INSTRUCTIONS FOR THE TASK:
Using the records below, output the stretch that opens with the line containing "Ag 1.727 4.537 14.429" and closes with the line containing "Sn 0.931 5.954 16.919", exactly and including both lines, with nothing more.

### TASK INPUT

Relaxed structures: P21/c Pt5Se4(001) on Pmmn Ag3Sn(100)

4 cells of Pt5Se4(001) on 4 of Ag3Sn(100), with [1-10] along [01-1]; the film is strained by +3.4% and −1.7% in the plane and −0.7% along its normal. The learned potential PET-MAD placed the film on the substrate, for up to three pairs of terminations. DFT then relaxed up to 6 Å on each side of the interface, with the rest of the substrate held and the rest of the film rigid, and the same atoms of each slab alone.

The interface (60 Ag, 60 Pt, 48 Se and 20 Sn atoms), relaxed in r2SCAN+rVV10:
188
Lattice="5.1652 6.0215 0 -10.3303 12.0431 0 0 0 40.32" pbc="T T F"
Sn -4.267 6.025 7.004
Sn 0.898 6.025 7.004
Sn -9.432 12.046 7.004
Sn -4.267 12.046 7.004
Ag 0.903 3.01 7.245
Ag -4.262 9.031 7.245
Ag 0.903 9.031 7.245
Ag -4.262 15.053 7.245
Ag -1.718 4.535 7.261
Ag 3.447 4.535 7.261
Ag -1.718 7.51 7.26
Ag 3.447 7.51 7.26
Ag -6.883 10.557 7.261
Ag -1.718 10.557 7.261
Ag -6.883 13.531 7.26
Ag -1.718 13.531 7.26
Sn -0.892 3.013 9.62
Ag -3.458 4.561 9.601
Ag 1.707 4.561 9.601
Ag -0.854 6.023 9.608
Ag 4.311 6.023 9.608
Ag -3.455 7.484 9.601
Ag 1.71 7.484 9.601
Sn -6.057 9.035 9.62
Sn -0.892 9.035 9.62
Ag -8.623 10.582 9.601
Ag -3.458 10.582 9.601
Ag -6.019 12.044 9.608
Ag -0.854 12.044 9.608
Ag -8.62 13.506 9.601
Ag -3.455 13.506 9.601
Sn -6.057 15.056 9.62
Ag 0.894 3.011 12.009
Ag -1.74 4.516 12.009
Ag 3.425 4.516 12.009
Sn -4.296 6.021 12.009
Sn 0.869 6.022 12.009
Ag -1.74 7.527 12.009
Ag 3.425 7.528 12.009
Ag -4.271 9.032 12.009
Ag 0.894 9.032 12.009
Ag -6.905 10.537 12.009
Ag -1.74 10.537 12.009
Sn -9.462 12.043 12.009
Sn -4.296 12.043 12.009
Ag -6.905 13.549 12.009
Ag -1.74 13.549 12.009
Ag -4.271 15.054 12.009
Ag -8.634 13.563 14.331
Sn -0.903 3.024 14.424
Ag 1.727 4.537 14.429
Ag -3.454 4.554 14.427
Ag -0.892 6.012 14.41
Ag 4.281 6.036 14.363
Ag -3.422 7.46 14.409
Ag 1.706 7.482 14.4
Sn -6.05 9.032 14.416
Sn -0.92 9.061 14.437
Ag -8.536 10.59 14.389
Ag -3.437 10.607 14.398
Ag -6.031 12.035 14.433
Ag -3.453 13.532 14.429
Sn -6.01 15.057 14.363
Ag -0.879 12.072 14.459
Ag -4.227 9.049 16.608
Ag -7.024 13.643 16.642
Ag 3.565 4.493 16.708
Ag 3.36 7.528 16.744
Ag 0.827 8.996 16.685
Sn -9.399 12.067 16.744
Ag -4.207 15.166 16.695
Ag 0.826 2.993 16.781
Ag -1.737 4.455 16.788
Ag -1.755 7.484 16.784
Ag -1.745 10.597 16.802
Ag -1.807 13.587 16.834
Sn 0.931 5.954 16.919
Ag -6.765 10.474 16.855
Sn -4.422 12.217 17.034
Sn -4.377 6.075 17.089
Pt -3.609 4.207 19.084
Pt 2.755 5.637 19.082
Pt -5.018 8.45 19.141
Pt -6.171 13.028 19.148
Se -3.379 10.256 19.224
Se -0.827 1.454 19.256
Se -1.979 5.997 19.284
Se -4.693 14.943 19.289
Se 1.308 3.697 19.432
Se 0.012 8.342 19.392
Se -7.743 11.191 19.452
Se -1.469 12.713 19.509
Pt -6.052 16.416 20.835
Pt -2.129 2.874 20.855
Pt -0.34 4.857 20.917
Pt 1.315 6.925 20.937
Pt -3.401 7.306 20.905
Pt -1.661 9.348 20.918
Pt -4.66 11.761 20.864
Pt -9.411 12.369 20.913
Pt -7.67 14.358 20.949
Pt -6.42 9.822 20.989
Pt 0.001 11.386 20.982
Pt -3.036 13.893 20.988
Se -0.453 1.779 22.415
Se 2.673 5.44 22.394
Se -1.717 6.298 22.441
Se -5.047 8.383 22.44
Se 1.411 9.949 22.407
Se -3.03 10.775 22.442
Se -6.292 12.899 22.402
Se -4.394 15.379 22.45
Pt 1.12 3.592 22.75
Pt -0.171 8.135 22.773
Pt -7.928 11.128 22.765
Pt -1.504 12.622 22.795
Pt -2.75 5.104 24.463
Pt 3.706 6.61 24.463
Pt -4.042 9.62 24.463
Pt -5.333 14.136 24.463
Se -0.451 4.205 24.754
Se -5.04 5.983 24.81
Se 1.417 7.489 24.81
Se -1.742 8.721 24.754
Se -6.331 10.499 24.81
Se -9.49 11.732 24.754
Se -3.033 13.237 24.754
Se -7.622 15.015 24.81
Pt -0.811 2.33 26.341
Pt -2.102 6.847 26.341
Pt -3.394 11.363 26.341
Pt -4.685 15.879 26.341
Pt 3.083 4.832 26.354
Pt 0.527 5.823 26.368
Pt -4.665 7.842 26.354
Pt -7.221 8.834 26.368
Pt 1.791 9.348 26.354
Pt -0.765 10.339 26.368
Pt -5.956 12.358 26.354
Pt -8.512 13.35 26.368
Se -2.999 5.179 27.896
Se 3.458 6.684 27.896
Se -4.29 9.695 27.896
Se -5.581 14.211 27.896
Se 0.159 3.947 27.957
Se -1.132 8.463 27.957
Se -8.88 11.474 27.957
Se -2.423 12.979 27.957
Pt 2.462 3.051 28.248
Pt 1.171 7.567 28.248
Pt -6.577 10.578 28.248
Pt -0.12 12.083 28.248
Pt -1.4 4.548 29.916
Pt 5.057 6.053 29.916
Pt -2.691 9.064 29.916
Pt -3.982 13.58 29.916
Se 1.419 1.87 30.256
Se 3.451 4.268 30.279
Se 0.128 6.386 30.256
Se -4.296 7.279 30.279
Se 2.16 8.784 30.279
Se -7.62 9.397 30.256
Se -1.163 10.902 30.256
Se -5.588 11.795 30.279
Pt -2.861 5.791 31.719
Pt 3.595 7.296 31.719
Pt -4.152 10.307 31.719
Pt -5.444 14.823 31.719
Pt 0.089 3.324 31.793
Pt 1.775 5.397 31.776
Pt -1.202 7.84 31.793
Pt -5.973 8.407 31.776
Pt 0.484 9.913 31.776
Pt -8.95 10.85 31.793
Pt -2.494 12.356 31.793
Pt -7.264 12.923 31.776
Se -1.55 4.42 33.288
Se 4.907 5.925 33.288
Se -2.841 8.936 33.288
Se -4.132 13.452 33.288
Se 1.782 2.282 33.414
Pt 3.34 4.096 33.391
Se 0.491 6.798 33.414
Pt -4.408 7.107 33.391
Pt 2.049 8.612 33.391
Se -7.257 9.809 33.414
Se -0.801 11.314 33.414
Pt -5.699 11.623 33.391

The strained slab of P21/c Pt5Se4(001) alone (60 Pt and 48 Se atoms), relaxed in r2SCAN+rVV10:
108
Lattice="5.1652 6.0215 0 -10.3303 12.0431 0 0 0 28" pbc="T T F"
Se -0.791 1.402 6.886
Pt 2.833 5.594 6.938
Se -2.082 5.918 6.886
Pt -4.915 8.605 6.938
Pt 1.542 10.111 6.938
Se -3.374 10.434 6.886
Pt -6.206 13.121 6.938
Se -4.665 14.95 6.886
Se 1.277 3.756 7.032
Se -0.014 8.272 7.032
Se -7.762 11.283 7.032
Se -1.305 12.788 7.032
Pt -0.383 4.858 8.539
Pt -1.675 9.374 8.539
Pt -9.423 12.385 8.539
Pt -2.966 13.89 8.539
Pt -2.082 2.801 8.552
Pt 1.299 6.901 8.623
Pt -3.373 7.317 8.552
Pt -6.449 9.912 8.624
Pt 0.007 11.418 8.623
Pt -4.664 11.834 8.552
Pt -7.74 14.428 8.623
Pt -5.955 16.35 8.552
Se -0.442 1.787 10.07
Se 2.696 5.424 10.089
Se -1.733 6.303 10.07
Se -5.052 8.434 10.089
Se 1.404 9.94 10.089
Se -3.025 10.819 10.07
Se -6.343 12.95 10.089
Se -4.316 15.335 10.07
Pt 1.088 3.629 10.408
Pt -0.203 8.146 10.408
Pt -7.951 11.156 10.408
Pt -1.495 12.662 10.408
Pt -2.757 5.126 12.108
Pt 3.7 6.632 12.108
Pt -4.048 9.643 12.108
Pt -5.339 14.159 12.108
Se -0.458 4.227 12.4
Se -1.749 8.743 12.4
Se -9.497 11.754 12.4
Se -3.04 13.259 12.4
Se -5.046 6.005 12.456
Se 1.41 7.511 12.456
Se -6.338 10.521 12.456
Se -7.629 15.038 12.456
Pt -0.818 2.353 13.987
Pt 3.076 4.854 14
Pt 0.52 5.845 14.013
Pt -2.109 6.869 13.987
Pt -4.672 7.865 14
Pt -7.228 8.856 14.013
Pt 1.785 9.37 14
Pt -0.771 10.361 14.013
Pt -3.4 11.385 13.987
Pt -5.963 12.381 14
Pt -8.519 13.372 14.013
Pt -4.692 15.901 13.987
Se -3.005 5.201 15.542
Se 3.451 6.706 15.542
Se -4.297 9.717 15.542
Se -5.588 14.233 15.542
Se 0.153 3.969 15.603
Se -1.139 8.485 15.603
Se -8.887 11.496 15.603
Se -2.43 13.001 15.603
Pt 2.456 3.073 15.894
Pt 1.164 7.589 15.894
Pt -6.583 10.6 15.894
Pt -0.127 12.105 15.894
Pt -1.406 4.57 17.561
Pt 5.05 6.075 17.561
Pt -2.698 9.086 17.561
Pt -3.989 13.602 17.561
Se 1.412 1.892 17.901
Se 3.445 4.29 17.924
Se 0.121 6.408 17.901
Se -4.303 7.301 17.924
Se 2.153 8.807 17.924
Se -7.627 9.419 17.901
Se -1.17 10.924 17.901
Se -5.594 11.817 17.924
Pt 0.082 3.346 19.438
Pt 1.768 5.419 19.421
Pt -2.868 5.813 19.365
Pt 3.589 7.318 19.365
Pt -1.209 7.862 19.438
Pt -5.98 8.429 19.421
Pt 0.477 9.935 19.421
Pt -4.159 10.329 19.365
Pt -8.957 10.873 19.438
Pt -2.5 12.378 19.438
Pt -7.271 12.946 19.421
Pt -5.45 14.845 19.365
Se -1.556 4.442 20.934
Se 4.9 5.948 20.934
Se -2.848 8.958 20.934
Se -4.139 13.475 20.934
Pt 3.333 4.118 21.036
Pt -4.414 7.129 21.036
Pt 2.042 8.634 21.036
Pt -5.706 11.645 21.036
Se 1.775 2.304 21.059
Se 0.484 6.82 21.059
Se -7.264 9.831 21.059
Se -0.807 11.336 21.059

######

WRITTEN RESPONSE:
Ag 1.727 4.537 14.429
Ag -3.454 4.554 14.427
Ag -0.892 6.012 14.41
Ag 4.281 6.036 14.363
Ag -3.422 7.46 14.409
Ag 1.706 7.482 14.4
Sn -6.05 9.032 14.416
Sn -0.92 9.061 14.437
Ag -8.536 10.59 14.389
Ag -3.437 10.607 14.398
Ag -6.031 12.035 14.433
Ag -3.453 13.532 14.429
Sn -6.01 15.057 14.363
Ag -0.879 12.072 14.459
Ag -4.227 9.049 16.608
Ag -7.024 13.643 16.642
Ag 3.565 4.493 16.708
Ag 3.36 7.528 16.744
Ag 0.827 8.996 16.685
Sn -9.399 12.067 16.744
Ag -4.207 15.166 16.695
Ag 0.826 2.993 16.781
Ag -1.737 4.455 16.788
Ag -1.755 7.484 16.784
Ag -1.745 10.597 16.802
Ag -1.807 13.587 16.834
Sn 0.931 5.954 16.919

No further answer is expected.